What to work on: Nothing but the lines from the one containing "Bi3O3S; R-3; O" through the end of the material should be restated, and each exactly.
++++++++++
ML estimates (not first-principles results)

crystal; space group; case; functional; migration barrier [eV]
kusachiite (bismuth cuprate); -; migration of the copper vacancy, ion charge: 2, path: the easiest; ML-r2SCAN on a learned potential's paths; 1.72
BaHgO6Ti2; I4mm, no. 107; migration of the oxygen vacancy, ion charge: -2, path: the easiest; ML-HSE06 on a learned potential's paths; 0.42
Mo5Se4; I4/m, no. 87; migration of the molybdenum vacancy, path: the easiest; ML-r2SCAN on a learned potential's paths; 2.46
dicopper sulfide; Pn-3m, no. 224; diffusion of interstitial copper, ion charge: 1, path: the easiest; ML-r2SCAN on a learned potential's paths; 0.16
Ca6O8Zr; Fm-3m, no. 225; migration of the oxygen vacancy, ion charge: -2, path: the easiest; ML-r2SCAN on a learned potential's paths; 2.03
ordered In0.5Al0.5Sb; P-4m2, no. 115; migration of the aluminum vacancy, ion charge: 3, path: the easiest; ML-HSE06 on a learned potential's paths; 1.83
ZrHfO4; I-4m2; O migration by the interstitial mechanism, path: the easiest; ML-HSE06 on a learned potential's paths; 1.14
Sc3AuRh; Pm-3m; Sc migration by the vacancy mechanism, path: the easiest; ML-r2SCAN on a learned potential's paths; 0.61
BiSbSe3; P2/m, no. 10; diffusion of interstitial selenium, path: the easiest; ML-HSE06 on a learned potential's paths; 0.41
Bi3O3S; R-3; O migration by the vacancy mechanism, charge: -2, path: the easiest; ML-r2SCAN+U on a learned potential's paths; 0.75
BaCuF4; Cmc2_1, no. 36; diffusion of interstitial fluorine, ion charge: -1, path: the easiest; ML-r2SCAN+U on a learned potential's paths; 0.21
CSrTi2; P6_3/mmc, no. 194; migration of the carbon vacancy, path: the easiest; ML-r2SCAN on a learned potential's paths; 2.30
++++++++++
Answer to this problem:
Bi3O3S; R-3; O migration by the vacancy mechanism, charge: -2, path: the easiest; ML-r2SCAN+U on a learned potential's paths; 0.75
BaCuF4; Cmc2_1, no. 36; diffusion of interstitial fluorine, ion charge: -1, path: the easiest; ML-r2SCAN+U on a learned potential's paths; 0.21
CSrTi2; P6_3/mmc, no. 194; migration of the carbon vacancy, path: the easiest; ML-r2SCAN on a learned potential's paths; 2.30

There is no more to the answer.